▶ **Your goal**: Give back all of the data unchanged. Keep every word as it is.

▶ **Stored data**:
DFT results

| Crystal | Symmetry | Case | Functional | Calculated band-gap energy [eV] | measured |
|---|---|---|---|---|---|
| SiSn | Pmna | - | TM | 0.0 | - |
| Be1 Te2 Zn1 | Pmc2_1, #26 | - | MN12-L | 1.8 | - |
| Ag2 Cu2 Mg1 Sc1 | Imm2, #44 | - | HSE06 | 0.0 | - |
| Li2 Se3 Si1 | Cc, #9 | - | HSE06 | 3.6 | - |
| In1 Ti2 W1 | P4/mmm, #123 | - | PBEsol+DMFT | 0.0 | - |
| O3 Sb2 | P2_1/c, #14 | - | HSEsol | 3.3 | O3 Sb2 (phase not stated): band gap 4.2 eV |
| O16 Sc7 Sr4 Y1 | Pm, #6 | at 2 GPa | r²SCAN+D3(BJ)-ATM | 4.0 | - |
| Mg1 Te1 | R-3m, #166 | biaxially strained by +0.5% in the (0001) plane | HSE06+D3(BJ) | 2.4 | unstrained Mg1 Te1 (phase not stated): band gap 3.5 eV (approximate) |
| Al2 As5 Ga1 In2 | R3m, #160 | at 1 GPa | HSE06 | 1.1 | - |
| Mg1 O6 Sr5 | C2/m, #12 | - | PBEsol0 | 5.5 | - |
| Cu1 F6 Ge1 | P-1, #2 | - | GW (G0W0@HSE06) | 8.6 | - |
| Pb1 Se1 Sr4 Te4 | Cm, #8 | - | HSE06 | 2.4 | - |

▶ **Written answer**:
DFT results

| Crystal | Symmetry | Case | Functional | Calculated band-gap energy [eV] | measured |
|---|---|---|---|---|---|
| SiSn | Pmna | - | TM | 0.0 | - |
| Be1 Te2 Zn1 | Pmc2_1, #26 | - | MN12-L | 1.8 | - |
| Ag2 Cu2 Mg1 Sc1 | Imm2, #44 | - | HSE06 | 0.0 | - |
| Li2 Se3 Si1 | Cc, #9 | - | HSE06 | 3.6 | - |
| In1 Ti2 W1 | P4/mmm, #123 | - | PBEsol+DMFT | 0.0 | - |
| O3 Sb2 | P2_1/c, #14 | - | HSEsol | 3.3 | O3 Sb2 (phase not stated): band gap 4.2 eV |
| O16 Sc7 Sr4 Y1 | Pm, #6 | at 2 GPa | r²SCAN+D3(BJ)-ATM | 4.0 | - |
| Mg1 Te1 | R-3m, #166 | biaxially strained by +0.5% in the (0001) plane | HSE06+D3(BJ) | 2.4 | unstrained Mg1 Te1 (phase not stated): band gap 3.5 eV (approximate) |
| Al2 As5 Ga1 In2 | R3m, #160 | at 1 GPa | HSE06 | 1.1 | - |
| Mg1 O6 Sr5 | C2/m, #12 | - | PBEsol0 | 5.5 | - |
| Cu1 F6 Ge1 | P-1, #2 | - | GW (G0W0@HSE06) | 8.6 | - |
| Pb1 Se1 Sr4 Te4 | Cm, #8 | - | HSE06 | 2.4 | - |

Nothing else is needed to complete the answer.